• Your objective: Search the material for the word "position" and copy every line in which it occurs.

• Records shown:
---*---
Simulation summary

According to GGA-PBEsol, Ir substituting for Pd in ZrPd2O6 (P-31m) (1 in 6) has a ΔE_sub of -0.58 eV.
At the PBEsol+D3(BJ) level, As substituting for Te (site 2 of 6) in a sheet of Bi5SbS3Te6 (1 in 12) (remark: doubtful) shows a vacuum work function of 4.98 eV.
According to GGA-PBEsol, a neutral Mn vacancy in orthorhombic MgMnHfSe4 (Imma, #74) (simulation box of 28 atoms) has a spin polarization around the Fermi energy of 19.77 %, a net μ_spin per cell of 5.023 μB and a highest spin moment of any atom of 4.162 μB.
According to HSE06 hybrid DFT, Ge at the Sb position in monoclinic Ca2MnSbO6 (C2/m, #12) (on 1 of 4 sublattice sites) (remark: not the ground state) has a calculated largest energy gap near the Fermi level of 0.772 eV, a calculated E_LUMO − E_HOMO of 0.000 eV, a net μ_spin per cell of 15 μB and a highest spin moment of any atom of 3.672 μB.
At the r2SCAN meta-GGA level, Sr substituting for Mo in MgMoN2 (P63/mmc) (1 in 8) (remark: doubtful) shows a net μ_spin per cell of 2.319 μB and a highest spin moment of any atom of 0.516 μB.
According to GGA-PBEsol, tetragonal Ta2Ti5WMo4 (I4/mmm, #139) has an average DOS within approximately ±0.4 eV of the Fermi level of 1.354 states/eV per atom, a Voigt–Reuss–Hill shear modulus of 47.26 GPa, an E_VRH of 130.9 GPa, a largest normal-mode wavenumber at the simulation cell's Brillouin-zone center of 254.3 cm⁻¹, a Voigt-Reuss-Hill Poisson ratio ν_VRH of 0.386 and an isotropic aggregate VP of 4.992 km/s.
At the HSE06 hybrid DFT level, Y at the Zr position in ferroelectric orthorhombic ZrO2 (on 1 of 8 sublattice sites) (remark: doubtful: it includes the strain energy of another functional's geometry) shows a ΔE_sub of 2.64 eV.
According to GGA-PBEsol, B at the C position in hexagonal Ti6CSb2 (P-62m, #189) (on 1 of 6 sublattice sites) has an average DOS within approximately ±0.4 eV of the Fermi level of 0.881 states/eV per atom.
---*---
• Expected output:
According to HSE06 hybrid DFT, Ge at the Sb position in monoclinic Ca2MnSbO6 (C2/m, #12) (on 1 of 4 sublattice sites) (remark: not the ground state) has a calculated largest energy gap near the Fermi level of 0.772 eV, a calculated E_LUMO − E_HOMO of 0.000 eV, a net μ_spin per cell of 15 μB and a highest spin moment of any atom of 3.672 μB.
At the HSE06 hybrid DFT level, Y at the Zr position in ferroelectric orthorhombic ZrO2 (on 1 of 8 sublattice sites) (remark: doubtful: it includes the strain energy of another functional's geometry) shows a ΔE_sub of 2.64 eV.
According to GGA-PBEsol, B at the C position in hexagonal Ti6CSb2 (P-62m, #189) (on 1 of 6 sublattice sites) has an average DOS within approximately ±0.4 eV of the Fermi level of 0.881 states/eV per atom.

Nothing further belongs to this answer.